Task objective
Below this sentence is a listing; return exactly its lines from the one with "O 3.036 5.513 29.149" to the one with "H 1.374 1.35 30.415", both kept, and nothing more.

Given information
Al 1.336 8.446 26.23
O 2.027 2.275 26.301
O 9.394 5.132 26.319
Al 5.861 7.341 26.333
Al 7.796 1.155 26.407
Al 5.652 10.53 26.382
Al 8.968 7.096 26.488
Al 3.696 1.726 26.628
Al 7.606 4.576 26.702
O 3.742 4.862 26.658
O 0.627 5.225 26.725
O 7.344 6.505 26.805
O 7.92 2.788 27.026
O 8.867 8.908 27.086
Al 10.559 11.118 27.536
O 4.629 7.238 27.577
O 6.709 11.496 27.595
Al 0.871 2.338 27.703
O 9.096 0.709 27.794
O 6.045 4.533 27.787
O 2.088 8.964 27.766
O 4.846 9.831 27.855
O 0.714 0.584 28.017
O 10.67 3.17 27.974
O 9.951 6.918 27.984
Al 10.406 5.173 28.088
O 4.247 1.622 28.268
Al 4.503 5.554 28.262
Al 9.015 2.65 28.411
Al 3.761 8.525 28.405
O 11.009 9.708 28.475
O 8.629 4.516 28.739
Al 9.659 8.553 28.743
Al 4.767 11.297 28.803
O 1.956 2.97 28.915
Al 1.417 10.297 28.908
O 3.036 5.513 29.149
Al 7.674 11.459 29.205
Al 6.952 4.855 29.279
O 3.008 11.17 29.295
Al 2.928 1.623 29.583
O 0.111 5.358 29.569
Al 1.745 4.591 29.741
O 5.705 6.046 29.724
O 8.428 9.851 29.702
O 8.277 1.852 29.866
O 3.567 8.46 30.093
O 5.995 11.441 30.078
H 1.374 1.35 30.415
O 9.794 7.737 30.458
O 1.136 10.075 30.704
H 10.341 0.631 30.824
O 6.904 4.224 30.92
O 3.878 1.912 31.054
Ga 10.865 6.262 31.117

A reaction's end (Al56As48Ga56H3O95, net moment 1 μB), relaxed in HSE06:
258
Lattice="11.3358 0 0 0 11.3358 0 -0.0466 0.1965 31.2178" pbc="T T T"
Ga 8.653 8.688 0.146
O 1.773 4.116 0.213
Ga 2.599 8.781 0.22
Ga 8.154 2.747 0.26
Ga 5.79 5.494 0.316
Ga 0.121 11.194 0.264
Ga 5.255 0.47 0.48
Ga 2.856 2.907 0.969
As 9.777 4.318 1.407
As 1.255 7.139 1.471
As 7.048 7.267 1.479
As 9.866 10.038 1.746
As 4.091 10.055 1.701
As 1.312 1.34 1.889
As 6.952 1.459 1.873
As 4.365 4.438 1.957
Ga 8.442 5.765 2.933
Ga 11.201 2.971 2.986
Ga 2.685 5.835 3.04
Ga 5.598 8.608 3
Ga 11.293 8.525 3.05
Ga 8.433 0.041 3.199
Ga 2.77 0.023 3.284
Ga 5.696 2.966 3.336
As 9.836 1.561 4.504
As 1.317 4.344 4.452
As 9.842 7.129 4.458
As 4.154 7.226 4.461
As 6.985 9.954 4.536
As 4.195 1.508 4.613
As 7.127 4.438 4.574
As 1.313 9.928 4.575
Ga 11.25 0.1 5.911
Ga 2.728 2.946 5.94
Ga 11.262 5.746 5.911
Ga 5.581 5.804 5.899
Ga 8.437 8.539 5.919
Ga 5.614 0.075 5.988
Ga 8.468 2.953 5.977
Ga 2.776 8.58 5.973
As 4.181 4.366 7.325
As 9.845 10.001 7.322
As 1.331 1.498 7.356
As 7.034 1.524 7.367
As 9.876 4.349 7.386
As 1.342 7.159 7.356
As 7 7.17 7.366
As 4.181 10.004 7.387
Ga 2.757 0.086 8.788
Ga 8.455 0.086 8.756
Ga 5.587 2.94 8.763
Ga 11.262 2.91 8.791
Ga 8.422 5.745 8.781
Ga 2.779 5.767 8.767
Ga 5.603 8.596 8.797
Ga 11.27 8.605 8.767
As 4.188 1.506 10.182
As 9.85 1.481 10.211
As 1.363 4.337 10.154
As 7.007 4.333 10.214
As 4.171 7.193 10.21
As 9.835 7.188 10.175
As 1.351 10.003 10.226
As 7.042 10.023 10.175
Ga 11.29 5.771 11.544
Ga 5.631 0.091 11.591
Ga 2.747 2.918 11.573
Ga 8.398 2.866 11.629
Ga 5.603 5.791 11.62
Ga 8.431 8.606 11.61
Ga 11.282 0.096 11.654
Ga 2.767 8.592 11.68
As 9.891 4.317 12.92
As 4.143 4.348 12.956
As 6.981 7.255 13.047
As 4.25 10.038 13.04
As 1.374 1.536 13.055
As 6.986 1.461 13.104
As 1.321 7.128 13.052
As 9.872 9.975 13.052
Ga 8.485 5.762 14.244
Ga 2.882 0.164 14.438
Ga 5.483 2.949 14.407
Ga 11.273 2.989 14.438
Ga 2.772 5.704 14.449
Ga 11.302 8.589 14.501
Ga 8.429 11.315 14.493
Ga 5.541 8.614 14.595
As 6.989 4.444 15.581
As 9.868 1.492 15.796
As 9.831 7.047 15.827
As 1.578 9.967 15.781
As 3.996 7.198 15.899
As 4.116 1.646 15.994
As 1.355 4.317 15.959
As 7.083 9.957 16.082
Ga 8.219 2.891 16.895
Ga 0.222 0.197 16.976
Ga 5.617 5.828 17.048
Ga 5.816 0.399 17.229
Ga 0.16 5.982 17.328
Ga 8.201 8.028 17.346
Ga 2.379 2.723 17.607
Ga 2.643 8.586 17.689
O 6.995 1.778 17.891
O 0.9 7.685 17.907
H 5.026 4.757 18.044
O 6.661 7.168 17.955
O 1.291 1.237 18.185
O 11.17 10.414 18.432
O 8.708 3.686 18.46
O 4.311 8.395 18.648
O 4.798 11.226 18.695
Al 11.102 8.708 18.812
O 11.253 5.08 18.924
O 9.424 8.019 18.859
O 2.827 3.883 19.004
O 2.322 9.983 19.215
Al 7.548 2.437 19.501
Al 5.814 7.62 19.545
Al 1.122 11.292 19.552
Al 10.027 3.876 19.684
Al 4.022 9.749 19.791
Al 5.216 0.783 20.112
O 6.387 3.78 20.08
Al 4.384 4.043 20.08
Al 1.379 4.753 20.126
O 4.926 6.059 20.225
O 6.925 0.752 20.321
O 9.133 2.307 20.316
O 1.885 6.594 20.287
O 0.34 3.171 20.35
O 7.345 6.911 20.398
O 6.073 9.306 20.448
Al 8.883 7.693 20.579
O -0.02 8.595 20.587
O 4.356 2.227 20.688
Al 7.229 5.201 20.805
O 10.903 11.28 20.779
O 9.043 4.916 20.86
O 1.86 0.886 20.996
Al 3.47 6.69 21.041
O 8.74 9.371 21.112
O 3.838 8.441 21.163
Al 7.334 10.502 21.209
O 4.282 11.015 21.184
O 3.088 4.653 21.275
Al 9.741 1.124 21.354
Al 0.576 7.073 21.408
O 0.304 5.296 21.647
Al 10.407 9.798 21.592
Al 0.9 2.206 21.664
Al 3.39 1.184 21.818
O 9.891 7.14 22.046
O 8.57 0.243 22.229
Al 5.029 9.268 22.243
Al 9.991 5.268 22.388
O 6.76 5.205 22.522
O 10.771 1.846 22.618
O 2.169 2.737 22.811
O 6.476 10.325 22.845
O 3.552 6.551 22.912
Al 2.989 4.477 23.03
O 1.057 7.684 23.013
O 6.045 7.873 23.036
O 6.679 2.109 23.265
O 9.024 3.857 23.311
Al 5.396 6.185 23.322
O 10.755 9.685 23.325
O 3.991 0.852 23.454
Al 7.234 3.795 23.505
O 4.637 4.373 23.616
O 3.727 9.402 23.597
Al 7.666 0.35 23.758
Al 10.656 7.623 23.823
Al 2.654 7.917 23.787
Al 9.843 2.459 23.996
O 10.637 5.828 24.02
Al 7.141 8.869 24.085
O 1.495 0.679 24.264
Al 5.341 1.616 24.275
Al 3.086 10.892 24.448
Al 0.387 10.66 24.471
Al 1.54 2.565 24.6
O 2.033 4.434 24.551
O 8.252 10.192 24.569
O 8.783 7.814 24.679
O 8.766 1.397 24.839
O 11.164 3.085 24.947
O 1.771 9.689 25.015
O 5.312 6.282 25.073
O 6.428 0.498 25.209
O 6.824 4.209 25.153
Al 5.017 4.453 25.403
Al 10.876 4.803 25.388
O 4.682 2.646 25.513
O 2.328 7.181 25.462
Al 9.49 9.383 25.498
O 11.028 8.175 25.565
O 6.121 8.958 25.62
O 10.618 10.779 25.824
O 3.995 11.393 25.926
Al 2.249 5.459 26.006
Al 1.341 8.46 26.225
O 9.398 5.131 26.321
Al 5.868 7.333 26.33
Al 7.794 1.151 26.415
O 2.025 2.284 26.361
Al 5.654 10.526 26.369
Al 8.971 7.099 26.491
Al 3.705 1.723 26.592
O 3.76 4.866 26.629
Al 7.611 4.571 26.707
O 0.63 5.232 26.723
O 7.351 6.504 26.809
O 7.918 2.779 27.039
O 8.884 8.908 27.09
O 4.629 7.241 27.57
Al 10.536 11.086 27.551
O 6.687 11.491 27.606
O 9.076 0.685 27.796
Al 0.86 2.307 27.757
O 6.046 4.532 27.777
O 2.093 9.008 27.751
O 4.828 9.843 27.84
O 10.67 3.167 27.949
O 9.953 6.913 27.982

Result
O 3.036 5.513 29.149
Al 7.674 11.459 29.205
Al 6.952 4.855 29.279
O 3.008 11.17 29.295
Al 2.928 1.623 29.583
O 0.111 5.358 29.569
Al 1.745 4.591 29.741
O 5.705 6.046 29.724
O 8.428 9.851 29.702
O 8.277 1.852 29.866
O 3.567 8.46 30.093
O 5.995 11.441 30.078
H 1.374 1.35 30.415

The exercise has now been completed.